Reproduce the records word for word, from the first line to the line containing "single-crystal elastic constant C11: 182 GPa".

--- START ---

Computed values

In9Pd2La3 (Immm, No. 71)
functional: r²SCAN
single-crystal elastic constant C44: 41.9 GPa
single-crystal elastic constant C55: 47.6 GPa
single-crystal elastic constant C66: 26.4 GPa

Ga2RhLa (Cmmm, No. 65)
functional: r²SCAN
single-crystal elastic constant C11: 152 GPa
single-crystal elastic constant C12: 54.9 GPa
single-crystal elastic constant C13: 75.5 GPa
single-crystal elastic constant C22: 194 GPa
single-crystal elastic constant C23: 73.3 GPa
single-crystal elastic constant C33: 120 GPa

costibite CoSbS (Pmn21)
functional: r²SCAN
single-crystal elastic constant C44: 106 GPa
single-crystal elastic constant C55: 67.3 GPa
single-crystal elastic constant C66: 95.0 GPa

Pt9CrV2 (P4/mmm, No. 123)
functional: r²SCAN
single-crystal elastic constant C11: 364 GPa
single-crystal elastic constant C12: 195 GPa
single-crystal elastic constant C13: 193 GPa
single-crystal elastic constant C33: 360 GPa
single-crystal elastic constant C44: 129 GPa
single-crystal elastic constant C66: 137 GPa

Sc6RuGa5 (Cmmm)
functional: r²SCAN
single-crystal elastic constant C11: 182 GPa
single-crystal elastic constant C12: 22.7 GPa
single-crystal elastic constant C13: 82.8 GPa
single-crystal elastic constant C22: 187 GPa
single-crystal elastic constant C23: 79.4 GPa
single-crystal elastic constant C33: 125 GPa

ordered FeGa0.25Al0.75 (Pmmm, No. 47)
functional: r²SCAN
single-crystal elastic constant C44: 170 GPa
single-crystal elastic constant C55: 93.7 GPa
single-crystal elastic constant C66: 93.7 GPa

GaPdDy (Pnma, No. 62)
functional: r²SCAN
single-crystal elastic constant C11: 132 GPa
single-crystal elastic constant C12: 68.0 GPa
single-crystal elastic constant C13: 83.9 GPa
single-crystal elastic constant C22: 175 GPa
single-crystal elastic constant C23: 97.0 GPa
single-crystal elastic constant C33: 156 GPa

Mg2V3O8 (C2/m)
functional: r2SCAN+U
single-crystal elastic constant C11: 259 GPa
single-crystal elastic constant C12: 86.7 GPa
single-crystal elastic constant C13: 116 GPa
single-crystal elastic constant C22: 217 GPa
single-crystal elastic constant C23: 106 GPa
single-crystal elastic constant C33: 259 GPa

RbCu2VS4 (Ama2)
functional: r²SCAN
single-crystal elastic constant C11: 43.1 GPa
single-crystal elastic constant C12: 12.3 GPa
single-crystal elastic constant C13: 11.9 GPa
single-crystal elastic constant C22: 33.5 GPa
single-crystal elastic constant C23: 15.1 GPa
single-crystal elastic constant C33: 90.2 GPa

SnAgMg4 (C2/c, No. 15)
functional: r²SCAN
single-crystal elastic constant C11: 72.3 GPa
single-crystal elastic constant C12: 16.0 GPa
single-crystal elastic constant C13: 39.7 GPa
single-crystal elastic constant C22: 73.2 GPa
single-crystal elastic constant C23: 39.8 GPa
single-crystal elastic constant C33: 76.6 GPa

AuZr4Ge (P4/mcc, No. 124)
functional: r²SCAN
single-crystal elastic constant C11: 185 GPa
single-crystal elastic constant C12: 112 GPa
single-crystal elastic constant C13: 86.7 GPa
single-crystal elastic constant C33: 170 GPa
single-crystal elastic constant C44: 72.2 GPa
single-crystal elastic constant C66: 32.4 GPa

Mg2ZnGa2 (Amm2)
functional: r²SCAN
single-crystal elastic constant C44: 20.0 GPa
single-crystal elastic constant C55: 11.5 GPa
single-crystal elastic constant C66: 23.8 GPa

Zr6PtSn (Pm-3)
functional: r²SCAN
single-crystal elastic constant C11: 217 GPa
single-crystal elastic constant C12: 68.7 GPa
single-crystal elastic constant C44: 36.9 GPa

SnZrF6 (P2/c, No. 13)
functional: r2SCAN+rVV10
single-crystal elastic constant C11: 95.9 GPa
single-crystal elastic constant C12: 28.6 GPa
single-crystal elastic constant C13: 58.9 GPa
single-crystal elastic constant C22: 42.3 GPa
single-crystal elastic constant C23: 30.2 GPa
single-crystal elastic constant C33: 170 GPa

TlNaF4 (P3121, No. 152)
functional: r²SCAN
single-crystal elastic constant C11: 101 GPa
single-crystal elastic constant C12: 45.5 GPa
single-crystal elastic constant C13: 54.3 GPa
single-crystal elastic constant C33: 84.7 GPa
single-crystal elastic constant C44: 36.6 GPa
single-crystal elastic constant C14: -11.2 GPa

AlCa4Si3 (Pmm2, No. 25)
functional: r²SCAN
single-crystal elastic constant C44: 33.3 GPa
single-crystal elastic constant C55: 39.7 GPa
single-crystal elastic constant C66: 48.1 GPa

PdIrSb (P21/m, No. 11)
functional: r²SCAN
single-crystal elastic constant C46: 0.1 GPa

C8H22I6N2 (P-1, No. 2)
functional: r2SCAN+rVV10
single-crystal elastic constant C11: 24.0 GPa
single-crystal elastic constant C12: 7.8 GPa
single-crystal elastic constant C13: 19.8 GPa
single-crystal elastic constant C22: 17.5 GPa
single-crystal elastic constant C23: 6.1 GPa
single-crystal elastic constant C33: 25.2 GPa

ScYC (P21/m, No. 11)
functional: r2SCAN+rVV10
single-crystal elastic constant C11: 177 GPa
single-crystal elastic constant C12: 50.5 GPa
single-crystal elastic constant C13: 22.0 GPa
single-crystal elastic constant C22: 177 GPa
single-crystal elastic constant C23: 17.9 GPa
single-crystal elastic constant C33: 123 GPa

Li2U3O20P4 (P-1, No. 2)
functional: r²SCAN
single-crystal elastic constant C44: 25.5 GPa
single-crystal elastic constant C55: 46.9 GPa
single-crystal elastic constant C66: 24.6 GPa
single-crystal elastic constant C14: -1.0 GPa
single-crystal elastic constant C15: -0.4 GPa
single-crystal elastic constant C16: 5.0 GPa

Eu2O2(SO4) (C2/c)
functional: r²SCAN
single-crystal elastic constant C44: 67.5 GPa
single-crystal elastic constant C55: 45.5 GPa
single-crystal elastic constant C66: 38.2 GPa
single-crystal elastic constant C15: -11.2 GPa
single-crystal elastic constant C25: 9.6 GPa
single-crystal elastic constant C35: 4.3 GPa

Co6Mn5Si (Immm, No. 71)
functional: r²SCAN
single-crystal elastic constant C44: 164 GPa
single-crystal elastic constant C55: 87.7 GPa
single-crystal elastic constant C66: 166 GPa

In4Au5Ge (P1, No. 1)
functional: r²SCAN
single-crystal elastic constant C45: -0.3 GPa
single-crystal elastic constant C46: -3.5 GPa
single-crystal elastic constant C56: 3.2 GPa

Ti4Ba3O9 (C2, No. 5)
functional: r2SCAN+U
single-crystal elastic constant C44: 39.4 GPa
single-crystal elastic constant C55: 50.1 GPa
single-crystal elastic constant C66: 74.5 GPa
single-crystal elastic constant C15: 10.9 GPa
single-crystal elastic constant C25: -11.5 GPa
single-crystal elastic constant C35: -4.3 GPa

--- END ---

* [COMPLETED TASK]
Computed values

In9Pd2La3 (Immm, No. 71)
functional: r²SCAN
single-crystal elastic constant C44: 41.9 GPa
single-crystal elastic constant C55: 47.6 GPa
single-crystal elastic constant C66: 26.4 GPa

Ga2RhLa (Cmmm, No. 65)
functional: r²SCAN
single-crystal elastic constant C11: 152 GPa
single-crystal elastic constant C12: 54.9 GPa
single-crystal elastic constant C13: 75.5 GPa
single-crystal elastic constant C22: 194 GPa
single-crystal elastic constant C23: 73.3 GPa
single-crystal elastic constant C33: 120 GPa

costibite CoSbS (Pmn21)
functional: r²SCAN
single-crystal elastic constant C44: 106 GPa
single-crystal elastic constant C55: 67.3 GPa
single-crystal elastic constant C66: 95.0 GPa

Pt9CrV2 (P4/mmm, No. 123)
functional: r²SCAN
single-crystal elastic constant C11: 364 GPa
single-crystal elastic constant C12: 195 GPa
single-crystal elastic constant C13: 193 GPa
single-crystal elastic constant C33: 360 GPa
single-crystal elastic constant C44: 129 GPa
single-crystal elastic constant C66: 137 GPa

Sc6RuGa5 (Cmmm)
functional: r²SCAN
single-crystal elastic constant C11: 182 GPa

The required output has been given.